[Task instructions]: Exact copies of all the entries are required.

[Data shown]:
----
Relaxed crystal structures

Ni2Mo3O8 (P63mc), relaxed in r2SCAN+U+rVV10:
{"group": "P6_3mc", "cell": {"a": 5.733, "c": 9.889}, "sites": [["Ni", "2b", "1/3", "2/3", 0], ["Ni", "2b", "1/3", "2/3", 0.4383], ["Mo", "6c", 0.1456, 0.8544, 0.7009], ["O", "2a", 0, 0, 0.0577], ["O", "2b", "1/3", "2/3", 0.8029], ["O", "6c", 0.1691, 0.8309, 0.3174], ["O", "6c", 0.4888, 0.5112, 0.5844]]}

Ni2MnO6 (P-31m), relaxed in r2SCAN+U+rVV10:
{"group": "P-31m", "cell": {"a": 4.846, "c": 4.4}, "sites": [["Mn", "1a", 0, 0, 0], ["Ni", "2c", "1/3", "2/3", 0], ["O", "6k", 0.338, 0, 0.2159]]}

NiO2 (P-3m1), relaxed in r2SCAN+U+rVV10:
{"group": "P-3m1", "cell": {"a": 2.77, "c": 4.35}, "sites": [["Ni", "1a", 0, 0, 0], ["O", "2d", "1/3", "2/3", 0.2171]]}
----
[Answer section]:
Relaxed crystal structures

Ni2Mo3O8 (P63mc), relaxed in r2SCAN+U+rVV10:
{"group": "P6_3mc", "cell": {"a": 5.733, "c": 9.889}, "sites": [["Ni", "2b", "1/3", "2/3", 0], ["Ni", "2b", "1/3", "2/3", 0.4383], ["Mo", "6c", 0.1456, 0.8544, 0.7009], ["O", "2a", 0, 0, 0.0577], ["O", "2b", "1/3", "2/3", 0.8029], ["O", "6c", 0.1691, 0.8309, 0.3174], ["O", "6c", 0.4888, 0.5112, 0.5844]]}

Ni2MnO6 (P-31m), relaxed in r2SCAN+U+rVV10:
{"group": "P-31m", "cell": {"a": 4.846, "c": 4.4}, "sites": [["Mn", "1a", 0, 0, 0], ["Ni", "2c", "1/3", "2/3", 0], ["O", "6k", 0.338, 0, 0.2159]]}

NiO2 (P-3m1), relaxed in r2SCAN+U+rVV10:
{"group": "P-3m1", "cell": {"a": 2.77, "c": 4.35}, "sites": [["Ni", "1a", 0, 0, 0], ["O", "2d", "1/3", "2/3", 0.2171]]}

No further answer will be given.